■ TASK DETAILS:
Look through the entries that follow and return each line that has the string "heavy".

■ EXCERPTED DATA:

Computed values

According to r2SCAN, orthorhombic V5AlC2 (Immm) has a line resistivity at 8 nm linewidth and 300 K (square cross-section, r2SCAN with any spin-orbit coupling correction) of 39.8 uOhm cm, an electron Drude lifetime τD at room temperature from r2SCAN, with spin–orbit correction if any of 12.7 fs, a phonon-limited resistivity at 77 K from the Ziman formula (r2SCAN, including any spin-orbit correction) of 2.76 uOhm cm, a Drude plasma energy at the r2SCAN level, with any correction for the spin-orbit interaction of 3.36 eV, a (1/ρ)(dρ/dT) of the phonon-limited resistivity at room temperature in r2SCAN with any SOC correction of 0.421 % per K and a resistivity anisotropy ρ_max/ρ_min (r2SCAN, with any spin-orbit correction) of 1.94.
At the r2SCAN level, rhombohedral Zr3ON (R-3) shows a line resistivity at 8 nm linewidth and 300 K (square cross-section, r2SCAN with any spin-orbit coupling correction) of 65.6 uOhm cm, an electron Drude lifetime τD at room temperature from r2SCAN, with spin–orbit correction if any of 7.0 fs, a phonon-limited resistivity at 77 K from the Ziman formula (r2SCAN, including any spin-orbit correction) of 8.23 uOhm cm, a Drude plasma energy at the r2SCAN level, with any correction for the spin-orbit interaction of 2.98 eV, a (1/ρ)(dρ/dT) of the phonon-limited resistivity at room temperature in r2SCAN with any SOC correction of 0.407 % per K and a resistivity anisotropy ρ_max/ρ_min (r2SCAN, with any spin-orbit correction) of 1.89.
According to r2SCAN, hexagonal Sc3Ru3BP2 (P-62m) has a line resistivity at 8 nm linewidth and 300 K (square cross-section, r2SCAN with any spin-orbit coupling correction) of 20.2 uOhm cm, an electron Drude lifetime τD at room temperature from r2SCAN, with spin–orbit correction if any of 18.6 fs, a phonon-limited resistivity at 77 K from the Ziman formula (r2SCAN, including any spin-orbit correction) of 4.13 uOhm cm, a Drude plasma energy at the r2SCAN level, with any correction for the spin-orbit interaction of 2.66 eV, a (1/ρ)(dρ/dT) of the phonon-limited resistivity at room temperature in r2SCAN with any SOC correction of 0.400 % per K and a resistivity anisotropy ρ_max/ρ_min (r2SCAN, with any spin-orbit correction) of 14.17.
At the r2SCAN level, Er5GeS5 (C2/m) shows a line resistivity at 8 nm linewidth and 300 K (square cross-section, r2SCAN with any spin-orbit coupling correction) of 46.9 uOhm cm, an electron Drude lifetime τD at room temperature from r2SCAN, with spin–orbit correction if any of 18.5 fs, a ρph(77 K) from Ziman's resistivity formula of 4.07 uOhm cm, a Drude plasma energy at the r2SCAN level, with any correction for the spin-orbit interaction of 3.08 eV, a (1/ρ)(dρ/dT) of the phonon-limited resistivity at room temperature in r2SCAN with any SOC correction of 0.371 % per K and a resistivity anisotropy ρ_max/ρ_min (r2SCAN, with any spin-orbit correction) of 1.38.
At the r2SCAN level, tetragonal Sc3Rh4Cu (P4/mmm) (spin-orbit: if heavy) shows a line resistivity at 8 nm linewidth and 300 K (square cross-section, r2SCAN with any spin-orbit coupling correction) of 20.1 uOhm cm.
According to r2SCAN, hexagonal LaRh6Ge4 (P-6m2) has a line resistivity at 8 nm linewidth and 300 K (square cross-section, r2SCAN with any spin-orbit coupling correction) of 44.3 uOhm cm, an electron Drude lifetime τD at room temperature from r2SCAN, with spin–orbit correction if any of 17.9 fs, a phonon-limited resistivity at 77 K from the Ziman formula (r2SCAN, including any spin-orbit correction) of 4.22 uOhm cm, a Drude plasma energy at the r2SCAN level, with any correction for the spin-orbit interaction of 3.14 eV, a (1/ρ)(dρ/dT) of the phonon-limited resistivity at room temperature in r2SCAN with any SOC correction of 0.363 % per K and a resistivity anisotropy ρ_max/ρ_min (r2SCAN, with any spin-orbit correction) of 1.35.
At the r2SCAN level, B2 MgAg shows a line resistivity at 8 nm linewidth and 300 K (square cross-section, r2SCAN with any spin-orbit coupling correction) of 12.9 uOhm cm, an electron mean free time in the Drude model at room temperature of 17.53 fs, a phonon-limited resistivity at 77 K from the Ziman formula (r2SCAN, including any spin-orbit correction) of 0.72 uOhm cm, a Drude plasma frequency calculated with r2SCAN of 8.62 eV, a (1/ρ)(dρ/dT) of the phonon-limited resistivity at room temperature in r2SCAN with any SOC correction of 0.353 % per K and a resistivity anisotropy ρ_max/ρ_min (r2SCAN, with any spin-orbit correction) of 1.00.
At the r2SCAN level, tetragonal Zr2Si (I4/mcm) shows a line resistivity at 8 nm linewidth and 300 K (square cross-section, r2SCAN with any spin-orbit coupling correction) of 19.7 uOhm cm, an electron Drude lifetime τD at room temperature from r2SCAN, with spin–orbit correction if any of 18.9 fs, a phonon-limited resistivity at 77 K from the Ziman formula (r2SCAN, including any spin-orbit correction) of 2.44 uOhm cm, a Drude plasma energy at the r2SCAN level, with any correction for the spin-orbit interaction of 3.55 eV, a temperature coefficient of the phonon-limited resistivity at room temperature of 0.380 % per K and a resistivity anisotropy ρ_max/ρ_min (r2SCAN, with any spin-orbit correction) of 2.59.
According to r2SCAN, orthorhombic V5P2N (Pbam) has a line resistivity at 8 nm linewidth and 300 K (square cross-section, r2SCAN with any spin-orbit coupling correction) of 108.7 uOhm cm, an electron mean free time in the Drude model at room temperature of 11.8 fs, a phonon-limited resistivity at 77 K from the Ziman formula (r2SCAN, including any spin-orbit correction) of 10.05 uOhm cm, a Drude plasma frequency calculated with r2SCAN of 1.90 eV, a (1/ρ)(dρ/dT) of the phonon-limited resistivity at room temperature in r2SCAN with any SOC correction of 0.417 % per K and a resistivity anisotropy ρ_max/ρ_min (r2SCAN, with any spin-orbit correction) of 2.05.
According to r2SCAN, YZr2N2 (Immm) has a line resistivity at 8 nm linewidth and 300 K (square cross-section, r2SCAN with any spin-orbit coupling correction) of 40.0 uOhm cm, an electron Drude lifetime τD at room temperature from r2SCAN, with spin–orbit correction if any of 7.9 fs, a phonon-limited resistivity at 77 K from the Ziman formula (r2SCAN, including any spin-orbit correction) of 3.38 uOhm cm, a Drude plasma energy at the r2SCAN level, with any correction for the spin-orbit interaction of 4.10 eV, a (1/ρ)(dρ/dT) of the phonon-limited resistivity at room temperature in r2SCAN with any SOC correction of 0.424 % per K and a ratio of the largest to the smallest principal resistivity of 1.56.
According to r2SCAN, trigonal Ti3CN2 (P-3m1) (spin-orbit: if heavy) has a line resistivity at 8 nm linewidth and 300 K (square cross-section, r2SCAN with any spin-orbit coupling correction) of 26.8 uOhm cm.
At the r2SCAN level, hexagonal Sc4AlN3 (P63/mmc) shows a line resistivity at 8 nm linewidth and 300 K (square cross-section, r2SCAN with any spin-orbit coupling correction) of 31.2 uOhm cm, an electron Drude lifetime τD at room temperature from r2SCAN, with spin–orbit correction if any of 13.1 fs, a phonon-limited resistivity at 77 K from the Ziman formula (r2SCAN, including any spin-orbit correction) of 4.00 uOhm cm, a Drude plasma energy at the r2SCAN level, with any correction for the spin-orbit interaction of 3.72 eV, a temperature coefficient of the phonon-limited resistivity at room temperature of 0.387 % per K and a resistivity anisotropy ρ_max/ρ_min (r2SCAN, with any spin-orbit correction) of 16.86.
According to r2SCAN, Zr3BeO (Cmcm) has a line resistivity at 8 nm linewidth and 300 K (square cross-section, r2SCAN with any spin-orbit coupling correction) of 45.6 uOhm cm, an electron Drude lifetime τD at room temperature from r2SCAN, with spin–orbit correction if any of 6.4 fs, a phonon-limited resistivity at 77 K from the Ziman formula (r2SCAN, including any spin-orbit correction) of 8.16 uOhm cm, a Drude plasma energy at the r2SCAN level, with any correction for the spin-orbit interaction of 3.53 eV, a (1/ρ)(dρ/dT) of the phonon-limited resistivity at room temperature in r2SCAN with any SOC correction of 0.386 % per K and a resistivity anisotropy ρ_max/ρ_min (r2SCAN, with any spin-orbit correction) of 4.13.
At the r2SCAN level, orthorhombic CaRhIn4 (Pmma) shows a line resistivity at 8 nm linewidth and 300 K (square cross-section, r2SCAN with any spin-orbit coupling correction) of 31.4 uOhm cm, an electron Drude lifetime τD at room temperature from r2SCAN, with spin–orbit correction if any of 20.0 fs, a phonon-limited resistivity at 77 K from the Ziman formula (r2SCAN, including any spin-orbit correction) of 3.60 uOhm cm, a Drude plasma energy at the r2SCAN level, with any correction for the spin-orbit interaction of 3.67 eV, a (1/ρ)(dρ/dT) of the phonon-limited resistivity at room temperature in r2SCAN with any SOC correction of 0.347 % per K and a ratio of the largest to the smallest principal resistivity of 2.22.
According to r2SCAN, hexagonal Sr5Al5Si (P-6m2) has a line resistivity at 8 nm linewidth and 300 K (square cross-section, r2SCAN with any spin-orbit coupling correction) of 94.7 uOhm cm, an electron mean free time in the Drude model at room temperature of 11.8 fs, a phonon-limited resistivity at 77 K from the Ziman formula (r2SCAN, including any spin-orbit correction) of 10.38 uOhm cm, a Drude plasma frequency calculated with r2SCAN of 2.47 eV, a (1/ρ)(dρ/dT) of the phonon-limited resistivity at room temperature in r2SCAN with any SOC correction of 0.366 % per K and a resistivity anisotropy ρ_max/ρ_min (r2SCAN, with any spin-orbit correction) of 1.24.
At the r2SCAN level, orthorhombic KAg3Al2 (Cmcm) shows a line resistivity at 8 nm linewidth and 300 K (square cross-section, r2SCAN with any spin-orbit coupling correction) of 29.4 uOhm cm, an electron Drude lifetime τD at room temperature from r2SCAN, with spin–orbit correction if any of 20.2 fs, a phonon-limited resistivity at 77 K from the Ziman formula (r2SCAN, including any spin-orbit correction) of 4.74 uOhm cm, a Drude plasma energy at the r2SCAN level, with any correction for the spin-orbit interaction of 2.86 eV, a (1/ρ)(dρ/dT) of the phonon-limited resistivity at room temperature in r2SCAN with any SOC correction of 0.368 % per K and a ratio of the largest to the smallest principal resistivity of 8.48.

■ RESULT OF THE TASK:
At the r2SCAN level, tetragonal Sc3Rh4Cu (P4/mmm) (spin-orbit: if heavy) shows a line resistivity at 8 nm linewidth and 300 K (square cross-section, r2SCAN with any spin-orbit coupling correction) of 20.1 uOhm cm.
According to r2SCAN, trigonal Ti3CN2 (P-3m1) (spin-orbit: if heavy) has a line resistivity at 8 nm linewidth and 300 K (square cross-section, r2SCAN with any spin-orbit coupling correction) of 26.8 uOhm cm.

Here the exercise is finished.